■ **ACTIVITY**
Every line holding the string "ideal" is to be copied from the entries below.

■ **GIVEN RECORDS**
Within ML-r²SCAN+U+rVV10, Tl₂CdBr₄ (space group P2, no. 3) is found to have a me* of 0.72 m0.
NaSb (space group P2₁/c, no. 14) was studied in ML-r²SCAN, where its me* equals 0.36 m0.
Within ML-r²SCAN+U, Na₂CuSi₂Ge₂O₁₀ (space group P1̄, no. 2) is found to have a me* of 21.3 m0.
Within ML-r²SCAN+rVV10, TlAuCl₄ (space group C2/c, no. 15) is found to have a me* of 2.11 m0.
Within ML-r²SCAN+U, BaSrMn₂O₅ (space group P4/mmm, no. 123) is found to have a me* of 1.02 m0.
Cd₂TeI₃ (space group P2₁/c, no. 14) was studied in ML-r²SCAN, where its me* equals 0.89 m0.
Within ML-r²SCAN, Sr2PO3N (space group Pnma) is found to have a me* of 0.53 m0.
Within ML-r²SCAN, BaGaSi₉Ir (space group P3₂21, no. 154) is found to have a me* of 0.39 m0.
Within ML-r²SCAN+rVV10, K₈HBr₄Cl₃ (space group R3̄m, no. 166) is found to have a me* of 0.69 m0.
AtF (space group Cmcm, no. 63) was studied in ML-r²SCAN+rVV10, where its me* equals 0.60 m0.
Within ML-r²SCAN+rVV10, CdBrCl₂ (space group P1̄, no. 2) is found to have a me* of 1.51 m0.
Within ML-r²SCAN, TbOBr (space group P4/nmm, no. 129) is found to have a me* of 0.84 m0.
Within ML-r²SCAN, Mg₃Mo₂O₈(OH)₂ (space group P2₁/c, no. 14) is found to have a me* of 10.0 m0.
HgOsCl6 (space group R3) was studied in ML-r²SCAN+rVV10, where its me* equals 8.6 m0.
Within ML-r²SCAN, Co₄SnSe₈ (space group F4̄3m, no. 216) is found to have a me* of 0.35 m0.
Within ML-r²SCAN+rVV10, C5H4RuF3Sb2O3Te (space group C2/c) is found to have a me* of 6.5 m0.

C6H8N6O4 (space group P-1) by ML-r²SCAN+rVV10 -> hole effective mass 7 m_0
R-3c Fe2O3(01-12) on P3221 SiO2(10-11), fit 3 by ML-r²SCAN+rVV10 (remark: this method failed a lab check) -> work of separation 2.5 J m⁻²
Within ML-r²SCAN on a learned potential's paths, oxygen vacancy (V_O) diffusion in monoclinic Pt(NO3)2 in #14 (ion charge: -2, path: the easiest) is found to have a migration energy barrier of 1.0 eV. Within ML-r²SCAN+rVV10, the (11-22) surface plane of hexagonal La5In3 intermetallic in #193 is found to have an E_vac − EF of 3.2 eV. Within an ML model of a dielectric-dependent hybrid + SOC, the β-AlInxGa1−xO3 (x = 0.5)/β-(AlxGa1−x)2O3 (x = 0.375) heterojunction on a (−201) β-Al0.75In0.5Ga0.75O3 substrate (remark: this method failed a lab check) is found to have a conduction band offset ΔEc (positive if lower in β-AlIn0.5Ga0.5O3) of 0.1 eV. Within ML-r2SCAN meta-GGA, the (1 0 0) surface plane of tetragonal titanium vanadium boride TiV2B4 in #137 is found to have an E_vac − EF of 4.2 eV. Pt3Sn(111) on a Ti-terminated CaTiO3(010) substrate was studied in ML-r²SCAN+rVV10 with HSE06 band edges, where its Schottky barrier height for electrons equals 0.9 eV. amorphous Si71Mg25Al4 oxide was studied in ML-r2SCAN meta-GGA (remark: a learned potential made the glass), where its formation energy per atom (ΔEf) equals -2.9 eV per atom. orthorhombic iron chromium telluride FeCrTe5 in #58 was studied in ML-r²SCAN+rVV10, where its predicted electronic band gap equals 0.0 eV. Within ML-r²SCAN+rVV10, monoclinic lithium titanium molybdenum oxide Li3TiMo6O17 in #8 is found to have a predicted electronic band gap of 0.1 eV.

Surrogate-model predictions for known or invented materials

With ML-HSE06 hybrid DFT, we obtain for the tetragonal Zn2SnS4(102) surface (I-42m) (from the bulk band edges) an ionization energy of 7.13 eV.
Calculations on the (114) surface of Ra3Fe2O6 (I4/mmm) (from the bulk band edges) with ML-HSE06 hybrid DFT yield an ionization energy of 4.32 eV.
Estimates, from a fitted model

Columns: ML-estimated Debye temperature Θ_D [K]; ML-estimated thermal conductivity k [W/(cm K)]; ML-estimated melting temperature T_m [kelvin]
Pd7Cd4Ga6 266 0.468 1095
CaBa3Ru4O12 384 0.0158 1658
Ag2Al2Nd 283 0.315 1362
Sr3FeCu15Ni5 297 0.384 1152
Co0.1Fe0.9S4Sb2 241 0.0137 913
HgFe3N 335 0.080 1256
Pt2Ta2CaO6 324 0.0223 1792
PbPd2Ca 181 0.266 1360
LuZn0.92Cu0.08 [Pm-3m] 243 0.216 1275
tellurium dichloride (TeCl2) 148 0.0122 481
SbPd7 240 0.212 1439
ScNi2Cd 317 0.50 1399
PtCuY 234 0.317 1527
Mn2.58Zn0.08Rh5B2 357 0.141 1666
ScPAu 291 0.0350 1649
Cr1.8Fe0.2As 359 0.0283 1457
OCl 151 0.0228 157
Cu3YCs2Se6 182 0.0089 1109
Mn2.66Ir4.6Gd0.4B2 334 0.074 1890
BiTeSi 152 0.0211 817
ErSi4B18N [C2/m] 861 0.148 1976
Pd7Er4P6 278 0.160 1750
cubic Al16V7Sc6 [No. 225] 552 0.201 1711
MoFe2Ti 450 0.191 1786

# Approximate values from a learned model for possibly hypothetical materials

We ran ML-r2SCAN on largely disordered Ca3Ni on amorphous Al2O3 (remark: a learned potential made the glass; this method failed a lab check) and found that its EWF is 3.15 eV.

When the YPt<sub>2</sub>/α-Ga<sub>2</sub>O<sub>3</sub>(0001) contact is calculated with ML-r²SCAN with HSE06 band edges (remark: this method failed a lab check), the Schottky barrier height for electrons is 0.35 eV.

When TiGaAl<sub>4</sub> (Cmc2<sub>1</sub>, orthorhombic) is calculated with ML-r2SCAN, the bulk modulus K is 101 GPa.

We ran ML-r²SCAN+rVV10 on a hexagonal tungsten carbide (10-10)/rhombohedral BiAlO<sub>3</sub>(11-20) junction (remark: this method failed a lab check) and found that its ideal work of separation is 1.87 J/m^2.

When bismuth(0001) bonded to silica(001) (α-cristobalite type) is calculated with ML-r²SCAN+rVV10 with HSE06 band edges, the Schottky barrier height for electrons is 3.04 eV.

We ran ML-r²SCAN+rVV10 with HSE06 band edges on a film of orthorhombic thorium diselenide (100) on rhombohedral aluminum fluoride (01-12) and found that its E<sub>v</sub>(film) - E<sub>v</sub>(substrate) is 6.06 eV.

When LaAl<sub>3</sub>As<sub>3</sub> (Pm-3n, cubic) is calculated with ML-r2SCAN, the formation energy from the elements is -0.58 eV/atom.

When YO_x-inserted amorphous SiO<sub>2</sub>/HfO<sub>2</sub> at a cation dose of 10.9×10¹⁴ cm⁻² is calculated with ML-r2SCAN (remark: a learned potential made the glass; this method failed a lab check; the HfO2 is largely crystalline), the gate threshold voltage shift is -0.389 V.

When the a-ZrO<sub>2</sub>/crystalline molybdenum monocarbide interface, interfacial oxygen 2 nm⁻² is calculated with ML-r2SCAN (remark: a learned potential made the glass), the work of separation with slabs frozen at the interface geometry is 3.08 J/m^2.

We ran ML-r2SCAN on V<sub>3</sub>Sb<sub>7</sub> (Im-3m, cubic) and found that its formation energy from the elements is -0.02 eV/atom.

When a monoclinic molybdenum dioxide (10-1)/cubic cadmium telluride (100) junction is calculated with ML-r²SCAN+rVV10 (remark: this method failed a lab check), the ideal work of separation is 0.47 J/m^2.

When Ce<sub>2</sub>Nd<sub>2</sub>O<sub>7</sub> (Cmcm, orthorhombic) is calculated with ML-r2SCAN, the shear modulus is 65 GPa.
Approximate values from a learned model for possibly hypothetical materials (not simulated directly).

Calculations on BaZnGe₂As₄ [I4̄] with ML-DFT (r2SCAN) yield a highest thickness coupling coefficient k_t² of 0.27 %.

With ML-DFT (r2SCAN), we obtain for NaCaBiMoO6 [Pna21] a highest thickness coupling coefficient k_t² of 1.93 %.

Calculations on beta-mercuric iodate with ML-r2SCAN+rVV10 and r2SCAN yield a highest thickness coupling coefficient k_t² of 7.63 %.

With ML-DFT (r2SCAN), we obtain for ScIn(VO₄)₂ [R3] a highest thickness coupling coefficient k_t² of 0.46 %.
# ML estimates

hexagonal CaP (space group P-6m2) by ML-r²SCAN+rVV10 => m_e* (∥ ab) 1.36 mₑ
tetragonal MnLa2SrS5 (space group I4/mcm) by ML-r²SCAN => vibrational free energy F_vib at T = 600 K -166 meV atom⁻¹
rhombohedral CoK6F8 (space group R-3m) by ML-r²SCAN+U => separation of the two highest valence bands in the VBM spin channel 0.005 eV
K3Bi2Cl9 (space group P-3m1) by ML-r²SCAN+rVV10 => crystal density 3.19 g/cc
orthorhombic MgCaRaSbAs (space group Cmc2_1) by ML-r²SCAN+rVV10 and r²SCAN => highest figure of merit for piezoelectric energy harvesting 1.87 GPa
melt-quenched amorphous Al–Si–Ti–O–N (20.5 at.% Al, 11.1 at.% Si, 9.4 at.% Ti, 33.6 at.% O and 25.4 at.% N) by ML-r²SCAN+rVV10 (remark: a learned potential made the glass) => average cation coordination number 4.43
tetragonal MnFeK2O4 (space group I-4) by ML-r²SCAN+U => highest magnetic moment on any atom 3.71 Bohr magnetons
monoclinic WMnSr2O6 (space group P2_1/c) by ML-r²SCAN+U shifted to the HSE06 gap => real part of the refractive index for E ∥ c at 589 nm 2.21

Compound; Space group; Case; Theory; Remark; Result
Au6 Cs2 Rb1 Sb6 Sr3; P2_1; -; ML-DFT-r2SCAN; -; volume per atom 32.0 Å³ per atom
Co1 F6 Ge1; R-3; -; ML-r²SCAN+U and HSE06; -; strongest IR peak position 570 cm^-1
Nb5Pd4B2 (niobium palladium boride); P4/mbm; -; ML-DFT-r2SCAN; -; Young's modulus 211 GPa
Rb2LiLuSb2 (rubidium lithium lutetium antimonide); Ibam; -; ML-r²SCAN+rVV10 shifted to the HSE06 gap; -; Δn(λ → ∞) 0.173
F2 H1 In1; I4/mcm; H vacancy (V(H)); ML-DFT-HSE06; further charges may be stable; (0/+) level's depth below the conduction band minimum 1.59 eV
Pd8AuGa2 intermetallic; C2/m; -; ML-DFT-r2SCAN; -; L* 81.6
Sr4TiN4 (strontium titanium nitride); P2_1/c; -; ML-DFT-r2SCAN; -; Fröhlich polaron coupling constant for holes 3.3
Y3Pt2Ag; Cmmm; -; ML-DFT-r2SCAN; -; imaginary dielectric function ε_2 (interband only) at 1 eV 14.4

A fitted model's guesses for known or invented materials (not simulated directly):

* intermetallic Ru2NbIn (P4/mmm, No. 123), neutral Ru vacancy, in the ruthenium-rich limit: ML-r2SCAN meta-GGA defect formation enthalpy ΔHf 1.26 eV
* Si2N (Pmmn, No. 59), neutral Si vacancy, in the silicon-rich limit: ML-r2SCAN meta-GGA defect formation enthalpy ΔHf 1.86 eV
* chromium tin telluride Cr4SnTe8 (Cm, No. 8), neutral Cr vacancy, in the chromium-rich limit: ML-r2SCAN meta-GGA defect formation enthalpy ΔHf 1.90 eV
* calcium platinum telluride Ca2PtTe (R-3m, No. 166), neutral Ca vacancy, in the calcium-rich limit: ML-r2SCAN+rVV10 defect formation enthalpy ΔHf 4.01 eV
* barium copper oxide Ba8Cu8O19 (P1, No. 1), neutral O vacancy, in the oxygen-rich limit: ML-r2SCAN meta-GGA defect formation enthalpy ΔHf 0.51 eV
* copper iron indium selenide CuFe2InSe4 (F-43m, No. 216), neutral Cu vacancy, in the copper-rich limit: ML-r2SCAN+rVV10 defect formation enthalpy ΔHf 0.30 eV
* Sr3SnOS3 (Cm, No. 8), neutral O vacancy, in the oxygen-rich limit: ML-r2SCAN meta-GGA defect formation enthalpy ΔHf 5.09 eV
* MgBeAl2B2O8 (P21), neutral Be vacancy, Be-rich: ML-r2SCAN meta-GGA defect formation enthalpy ΔHf 9.43 eV
* silver niobium oxide Ag4Nb4O13 (F-43m, No. 216), neutral O vacancy, in the oxygen-rich limit: ML-r2SCAN+rVV10 defect formation enthalpy ΔHf 0.05 eV
* strontium platinum zinc silicide Sr3Pt2Zn2Si4 (Cmc2_1, No. 36), neutral Zn vacancy, in the zinc-rich limit: ML-r2SCAN meta-GGA defect formation enthalpy ΔHf 1.13 eV
* PrAs (Fm-3m), neutral Pr vacancy, Pr-rich: ML-r2SCAN meta-GGA defect formation enthalpy ΔHf 6.84 eV
* rubidium silver rhodium chloride Rb2AgRhCl6 (P-3m1, No. 164), neutral Cl vacancy, in the chlorine-rich limit: ML-r2SCAN+rVV10 defect formation enthalpy ΔHf 2.43 eV
* ordered Sc0.6In0.4N (Cmmm, No. 65), neutral N vacancy, in the nitrogen-rich limit: ML-r2SCAN meta-GGA defect formation enthalpy ΔHf 1.35 eV
* zinc tungsten nitride Zn3WN4 (I-42m, No. 121), neutral N vacancy, in the nitrogen-rich limit: ML-r2SCAN meta-GGA defect formation enthalpy ΔHf 3.09 eV
* tantalum beryllium boride Ta3BeB3 (Cmcm, No. 63), neutral Ta vacancy, in the tantalum-rich limit: ML-r2SCAN meta-GGA defect formation enthalpy ΔHf 4.06 eV
* Hf2Sc2SbSe3 (P4/mmm, No. 123), neutral Sc vacancy, in the scandium-rich limit: ML-r2SCAN+rVV10 defect formation enthalpy ΔHf 0.46 eV
* intermetallic BaAg2Sn2 (I4/mmm, No. 139), neutral Ba vacancy, in the barium-rich limit: ML-r2SCAN meta-GGA defect formation enthalpy ΔHf 3.93 eV
* potassium lanthanum bismuth sulfide K3La2BiS6 (C2/m, No. 12), neutral S vacancy, in the sulfur-rich limit: ML-r2SCAN+rVV10 defect formation enthalpy ΔHf 3.69 eV
* tantalum titanium silicide Ta5Ti5Si8 (Pnma, No. 62), neutral Ta vacancy, in the tantalum-rich limit: ML-r2SCAN meta-GGA defect formation enthalpy ΔHf 2.46 eV
* Sr2MgAg7 (Amm2), neutral Sr vacancy, Sr-rich: ML-r2SCAN meta-GGA defect formation enthalpy ΔHf 2.42 eV
* intermetallic Y3AgSn3 (C2/m, No. 12), neutral Sn vacancy, in the tin-rich limit: ML-DFT (PBEsol) defect formation enthalpy ΔHf 1.95 eV
* CoPt2Zn (Pmm2), neutral Co vacancy, Co-rich: ML-r2SCAN meta-GGA defect formation enthalpy ΔHf 0.97 eV
* intermetallic MoTa2MnIn2 (P4mm, No. 99), neutral Mn vacancy, in the manganese-rich limit: ML-r2SCAN meta-GGA defect formation enthalpy ΔHf 1.66 eV
* Cu4GeO4 (P4_2/n, No. 86), neutral O vacancy, in the oxygen-rich limit: ML-r2SCAN meta-GGA defect formation enthalpy ΔHf 2.95 eV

Surrogate-model predictions for real and hypothetical materials (not calculations).

crystal  symmetry  theory  result
orthorhombic Rh3Fe7NbZr5Hf6  Cmmm  ML-r²SCAN  plasma frequency 3.3 eV
rhombohedral CeRbS2  R-3m  ML-r2SCAN+rVV10  hole mass 46 m_e
F-43m GaP(100) on Pm-3m K3OI(100)  -  ML-r2SCAN+rVV10 with HSE06 band edges  valence offset (film less substrate) 1.0 eV
tetragonal Ag12Ni2Ga6Gd3  I-4  ML-r²SCAN  bulk modulus 98 GPa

# Surrogate-model predictions for real and hypothetical materials (not calculations)

Fd-3m LiGa(111) on P6/mmm ZrB2(0001), fit 3 / ML-r2SCAN+rVV10 (remark: this method failed a lab check) / work of separation: 2.94 J/m²
film of ZrW2(111) on NbRu(101) / ML-r2SCAN+rVV10 (remark: this method failed a lab check) / work of separation: 5.62 J/m²
Im-3m Li(100) on Pm-3m Sc3InN(110), fit 4 / ML-r2SCAN+rVV10 (remark: this method failed a lab check) / work of separation: 1.55 J/m²
film of GaS(0001) on YNbO4(010) / ML-r2SCAN+rVV10 (remark: this method failed a lab check) / work of separation: 0.31 J/m²
film of MgSiN2(100) on Ta2Si(101), lattice match 2 / ML-r2SCAN+rVV10 (remark: this method failed a lab check) / work of separation: 2.91 J/m²
Fm-3m Pt(111) on P212121 Ag2SiO3(001) / ML-r2SCAN+rVV10 (remark: this method failed a lab check) / work of separation: 1.89 J/m²
film of CaH2(100) on Th3N4(0001), lattice match 2 / ML-r2SCAN+rVV10 (remark: this method failed a lab check) / work of separation: 1.20 J/m²
film of KF(100) on ScN(100) / ML-r2SCAN+rVV10 (remark: this method failed a lab check) / work of separation: 0.45 J/m²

■ **TASK RESPONSE**
We ran ML-r²SCAN+rVV10 on a hexagonal tungsten carbide (10-10)/rhombohedral BiAlO<sub>3</sub>(11-20) junction (remark: this method failed a lab check) and found that its ideal work of separation is 1.87 J/m^2.
When a monoclinic molybdenum dioxide (10-1)/cubic cadmium telluride (100) junction is calculated with ML-r²SCAN+rVV10 (remark: this method failed a lab check), the ideal work of separation is 0.47 J/m^2.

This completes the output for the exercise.